## Directions
From the line containing "This section concerns" down to the line containing "If you need" in the records below, reproduce every line exactly, ends included, and omit all others.

## Saved entries
>>>>
Source of all values: a machine-learned model estimating the named method's output, not calculations or measurements. Some random noise has been added.

This section concerns the Tl(0001)/lithium niobate-type LiTaO3(10-10) stack with a sheet density of 9.9e14 F atoms per cm² between the layers (remark: this method failed a lab check: a work of adhesion's change between two substrates), whose relaxed separation energy per unit area in ML-r2SCAN+rVV10 is 0.8 J/m².
We report the ML-HSE06 association energy (energy released on pairing, with all species neutral) for Ca on the Ge sublattice in the first coordination shell of the W-on-Si substitution in SiGe, ordered as zinc blende (the real alloy is random) as about 2.6 eV.
Method: ML-HSE06; property: neutral binding energy (referenced to the two isolated neutral defects, positive if pairing is favoured); structure: GaN containing the Na_i defect and the C_N substitutional defect as nearest neighbours; value: 2.99 eV.
Result for a single Ca atom replacing Ge directly beside substitutional Li on the Ge site in germanium, ML-HSE06 level, defect-pair binding energy (all species neutral, positive for attraction): 2.4 eV.
If you need the relaxed separation energy per unit area for the Ag(111)-on-SrO(001) (rock salt structure) interface carrying S at a dose of 1.1e15 cm^-2 (remark: not checked against measurements), ML-r2SCAN gives 0.5 J/m2.
Turning to the W(110)/rock salt-type TaN(001) boundary decorated with 9.4 S atoms per square nanometre (remark: not checked against measurements), the ML-r2SCAN relaxed work of separation amounts to 1.01 J/m².
The short answer is that the ML-HSE06 binding energy (cost of moving the two defects far apart, all species neutral) for α-Al2O3 with an interstitial Zr atom sitting right next to As on the Al sublattice is about 4.4 eV.
Modelling the Mn interstitial at an interface site in the amorphous Hf2La2O7/Si(001) stack (remark: an idealized interface; a learned potential made the glass) with ML-r2SCAN, one finds that the solute segregation energy (energy with the dopant at its preferred interface site less that with it in the semiconductor) is about -0.07 eV.
For reference, the ML-HSE06 binding energy (drop in energy from two distant neutral defects to one neutral pair) for one Ag atom in an interstitial position paired with the Ga_In substitutional defect at nearest-neighbour distance in zinc-blende InP is 0.03 eV.
For reference, the ML-HSE06 interstitial binding energy (relative to the existing neutral cluster and a distant neutral interstitial, positive if bound) for the defect in Si (Fd-3m) made by adding Fe at an interstitial site to the Se2V complex is about 2.6 eV.
When Si (Fd-3m) containing one O atom in an interstitial position attached to a monovacancy with three As substituted in its first shell (remark: all defects neutral) is treated with ML-HSE06, the binding energy of the added interstitial is about 1.1 eV.
As for an interstitial Sc atom where YGe meets Si(111) (remark: an idealized interface), the interfacial dopant segregation energy with ML-r2SCAN comes out at -1.4 eV.
Throughout this document, values are a machine-learned model's estimates of what the named functional would produce, not calculations or measurements. Some random noise has been added.

The value we adopt for the ML-HSE06 association energy (energy released on pairing, with all species neutral) of the Mo vacancy and a single Pd atom replacing Mo on neighbouring sites in monolayer MoSe2 is about 1.3 eV.
The ML-HSE06 data give the association energy (energy released on pairing, with all species neutral) for a complex of Ba on the Ga sublattice and the C_P substitutional defect at nearest-neighbour separation in GaP as 0.6 eV.
Note that the ML-HSE06 defect-pair binding energy for a pair of adjacent defects in GaP comprising one vanadium atom in an interstitial position and B on the Ga sublattice (remark: all defects neutral) is 0.6 eV.
The ML-HSE06 functional places the defect binding energy (pair and separate parts all uncharged, positive means bound) for Al2O3 (C2/m) with the Ge_Al substitutional defect sitting right next to substitutional Si on the O site at about 3.23 eV.
ML-HSE06 predicts the pair binding energy for one Sc atom in place of a host Zr atom as a nearest neighbour of a single S interstitial in Hf0.5Zr0.5O2 in hafnia's polar orthorhombic form, with Hf and Zr in alternate (001) planes (remark: all defects neutral) to be about 1.61 eV.
As for a complex of Se occupying one O site and substitutional Ti on the Al site at nearest-neighbour separation in Al2O3 (R-3c) (remark: all defects neutral), the defect-defect binding energy with ML-HSE06 comes out at -0.11 eV.
The ML-HSE06 data give the neutral complex binding energy for interstitial N next to substitutional Na on the Ti site in anatase TiO2 as 1.6 eV.
Using ML-HSE06, we find that the neutral-pair binding energy (positive when the pair is more stable than its separate neutral parts) for the nearest-neighbour pair of a single Pt interstitial and a single O atom replacing As in InGaAs2 is 1.5 eV.
As for a complex of one Y atom in place of a host Si atom and an extra Ti atom between lattice sites at nearest-neighbour separation in zircon, ZrSiO4, the neutral complex binding energy with ML-HSE06 comes out at 6.9 eV.
ML-HSE06 puts the binding energy (cost of moving the two defects far apart, all species neutral) for Te at a site normally held by C adjacent to the Cl_C substitutional defect in 3C-SiC at -0.4 eV.
Checked the ML-HSE06 defect-defect binding energy for the nearest-neighbour configuration of the S-on-O substitution and the Ta-on-Hf substitution in monoclinic HfO2 (remark: all defects neutral) and got -0.30 eV.
Method: ML-HSE06; property: binding energy (neutral pair relative to its separate neutral parts, positive if bound); structure: Si substituting for O as a nearest neighbour of a single Ru interstitial in Cu2O (Pn-3m); value: 2.9 eV.
According to ML-HSE06, the defect-pair binding energy for substitutional Hf on the Ca site next to an interstitial Cl atom in CaF2 (remark: all defects neutral) equals about 7.8 eV.
For the binding energy of a pair of adjacent defects in GeO2 (P42/mnm) comprising one La atom in place of a host Ge atom and Se occupying one O site (remark: all defects neutral), ML-HSE06 yields 0.4 eV.
Turning to a pair of adjacent defects in monolayer WS2 comprising a single Sc adatom and an adsorbed Mn atom, the ML-HSE06 pair binding strength (energy by which the neutral pair lies below its separate neutral constituents) amounts to about 2.7 eV.
In ML-HSE06, the pair binding energy (energy of the isolated neutral defects minus that of the neutral pair) associated with an extra Sc atom between lattice sites immediately neighbouring H occupying one Se site in bulk 2H-WSe2 is about 1.7 eV.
<<<<
## Result of the task
This section concerns the Tl(0001)/lithium niobate-type LiTaO3(10-10) stack with a sheet density of 9.9e14 F atoms per cm² between the layers (remark: this method failed a lab check: a work of adhesion's change between two substrates), whose relaxed separation energy per unit area in ML-r2SCAN+rVV10 is 0.8 J/m².
We report the ML-HSE06 association energy (energy released on pairing, with all species neutral) for Ca on the Ge sublattice in the first coordination shell of the W-on-Si substitution in SiGe, ordered as zinc blende (the real alloy is random) as about 2.6 eV.
Method: ML-HSE06; property: neutral binding energy (referenced to the two isolated neutral defects, positive if pairing is favoured); structure: GaN containing the Na_i defect and the C_N substitutional defect as nearest neighbours; value: 2.99 eV.
Result for a single Ca atom replacing Ge directly beside substitutional Li on the Ge site in germanium, ML-HSE06 level, defect-pair binding energy (all species neutral, positive for attraction): 2.4 eV.
If you need the relaxed separation energy per unit area for the Ag(111)-on-SrO(001) (rock salt structure) interface carrying S at a dose of 1.1e15 cm^-2 (remark: not checked against measurements), ML-r2SCAN gives 0.5 J/m2.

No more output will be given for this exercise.